TASK OBJECTIVE
Every line from the beginning of the records below up to the one holding "AgBF4 [Pnma] by" should be quoted exactly; leave out the rest.

(Stored dataset items)
Zr2Pt9Al [P4/mmm] by r2SCAN => electric field gradient V_zz at Zr 0.16 ×10²¹ V/m², EFG asymmetry (Zr) 0.00, magnitude of the Zr quadrupole coupling constant 0.683 MHz, highest NQR transition frequency for Zr 0.205 MHz, electric field gradient V_zz at Al -0.08 ×10²¹ V/m², EFG asymmetry (Al) 0.00
C10H10BrNS [P-1] by r²SCAN+rVV10 => electric field gradient V_zz at N -3.42 ×10²¹ V/m², EFG asymmetry (N) 0.11, magnitude of the N quadrupole coupling constant 1.69 MHz, highest NQR transition frequency for N 1.32 MHz, electric field gradient V_zz at S 16.4 ×10²¹ V/m², EFG asymmetry (S) 0.49
wurtz-kesterite Ag2S4SiZn by r2SCAN => electric field gradient V_zz at Zn 1.47 ×10²¹ V/m², EFG asymmetry (Zn) 0.94, magnitude of the Zn quadrupole coupling constant 4.33 MHz, highest NQR transition frequency for Zn 1.16 MHz, electric field gradient V_zz at Si -0.25 ×10²¹ V/m², EFG asymmetry (Si) 0.55
SbSn2Sr [P4/mmm] by r²SCAN+rVV10 => electric field gradient V_zz at Sr 1.99 ×10²¹ V/m², EFG asymmetry (Sr) 0.00, magnitude of the Sr quadrupole coupling constant 14.7 MHz, highest NQR transition frequency for Sr 2.45 MHz, electric field gradient V_zz at Sn 12.8 ×10²¹ V/m², EFG asymmetry (Sn) 0.90
AgBF4 [Pnma] by r2SCAN => electric field gradient V_zz at Ag -2.05 ×10²¹ V/m², EFG asymmetry (Ag) 0.63, electric field gradient V_zz at B -0.15 ×10²¹ V/m², EFG asymmetry (B) 0.86, magnitude of the B quadrupole coupling constant 0.148 MHz, highest NQR transition frequency for B 0.082 MHz
AgTe2 [Pnnm] by r²SCAN+rVV10 => electric field gradient V_zz at Ag -1.09 ×10²¹ V/m², EFG asymmetry (Ag) 0.53, electric field gradient V_zz at Te 48.9 ×10²¹ V/m², EFG asymmetry (Te) 0.19
Ba4LaSn3O12 [Im-3m] by r2SCAN => electric field gradient V_zz at Ba 4.99 ×10²¹ V/m², EFG asymmetry (Ba) 0.00, magnitude of the Ba quadrupole coupling constant 28.5 MHz, highest NQR transition frequency for Ba 14.2 MHz, electric field gradient V_zz at La 0.00 ×10²¹ V/m², electric field gradient V_zz at Sn -19.5 ×10²¹ V/m²
CaLa3In12 [P4/mmm] by r2SCAN => electric field gradient V_zz at Ca -0.15 ×10²¹ V/m², EFG asymmetry (Ca) 0.00, magnitude of the Ca quadrupole coupling constant 0.152 MHz, highest NQR transition frequency for Ca 0.033 MHz
B2InLuO6 [R-3] by r2SCAN => electric field gradient V_zz at Lu -12.5 ×10²¹ V/m², EFG asymmetry (Lu) 0.00, magnitude of the Lu quadrupole coupling constant 1054 MHz, highest NQR transition frequency for Lu 226 MHz, electric field gradient V_zz at In -2.54 ×10²¹ V/m², EFG asymmetry (In) 0.00
C15H20Cl2NRh [P21/m] by r²SCAN+rVV10 => electric field gradient V_zz at Cl 15.5 ×10²¹ V/m², EFG asymmetry (Cl) 0.06, magnitude of the Cl quadrupole coupling constant 30.7 MHz, highest NQR transition frequency for Cl 15.3 MHz
As2CaO7V [P21/c] by r²SCAN+U => electric field gradient V_zz at Ca 3.30 ×10²¹ V/m², EFG asymmetry (Ca) 0.04, magnitude of the Ca quadrupole coupling constant 3.26 MHz, highest NQR transition frequency for Ca 0.698 MHz, electric field gradient V_zz at V 3.59 ×10²¹ V/m², EFG asymmetry (V) 0.76
PdCu2Al4 [I4/mmm] by r2SCAN => electric field gradient V_zz at Pd -4.39 ×10²¹ V/m², EFG asymmetry (Pd) 0.00, magnitude of the Pd quadrupole coupling constant 70.1 MHz, highest NQR transition frequency for Pd 21.0 MHz, electric field gradient V_zz at Cu -2.31 ×10²¹ V/m², EFG asymmetry (Cu) 0.13
AgPd14Te [Amm2] by r2SCAN => electric field gradient V_zz at Ag 6.25 ×10²¹ V/m², EFG asymmetry (Ag) 0.17, electric field gradient V_zz at Te 2.46 ×10²¹ V/m², EFG asymmetry (Te) 0.23
CuSn6Sr2 [Amm2] by r2SCAN => electric field gradient V_zz at Cu -2.44 ×10²¹ V/m², EFG asymmetry (Cu) 0.02, magnitude of the Cu quadrupole coupling constant 13.0 MHz, highest NQR transition frequency for Cu 6.49 MHz
C2CsO6Tl2 [P-1] by r2SCAN => electric field gradient V_zz at C 2.79 ×10²¹ V/m², EFG asymmetry (C) 0.40
I8Sr3Yb [Cm] by r²SCAN+rVV10 => electric field gradient V_zz at Yb 3.50 ×10²¹ V/m², EFG asymmetry (Yb) 0.58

RESPONSE TO THIS EXERCISE
Zr2Pt9Al [P4/mmm] by r2SCAN => electric field gradient V_zz at Zr 0.16 ×10²¹ V/m², EFG asymmetry (Zr) 0.00, magnitude of the Zr quadrupole coupling constant 0.683 MHz, highest NQR transition frequency for Zr 0.205 MHz, electric field gradient V_zz at Al -0.08 ×10²¹ V/m², EFG asymmetry (Al) 0.00
C10H10BrNS [P-1] by r²SCAN+rVV10 => electric field gradient V_zz at N -3.42 ×10²¹ V/m², EFG asymmetry (N) 0.11, magnitude of the N quadrupole coupling constant 1.69 MHz, highest NQR transition frequency for N 1.32 MHz, electric field gradient V_zz at S 16.4 ×10²¹ V/m², EFG asymmetry (S) 0.49
wurtz-kesterite Ag2S4SiZn by r2SCAN => electric field gradient V_zz at Zn 1.47 ×10²¹ V/m², EFG asymmetry (Zn) 0.94, magnitude of the Zn quadrupole coupling constant 4.33 MHz, highest NQR transition frequency for Zn 1.16 MHz, electric field gradient V_zz at Si -0.25 ×10²¹ V/m², EFG asymmetry (Si) 0.55
SbSn2Sr [P4/mmm] by r²SCAN+rVV10 => electric field gradient V_zz at Sr 1.99 ×10²¹ V/m², EFG asymmetry (Sr) 0.00, magnitude of the Sr quadrupole coupling constant 14.7 MHz, highest NQR transition frequency for Sr 2.45 MHz, electric field gradient V_zz at Sn 12.8 ×10²¹ V/m², EFG asymmetry (Sn) 0.90
AgBF4 [Pnma] by r2SCAN => electric field gradient V_zz at Ag -2.05 ×10²¹ V/m², EFG asymmetry (Ag) 0.63, electric field gradient V_zz at B -0.15 ×10²¹ V/m², EFG asymmetry (B) 0.86, magnitude of the B quadrupole coupling constant 0.148 MHz, highest NQR transition frequency for B 0.082 MHz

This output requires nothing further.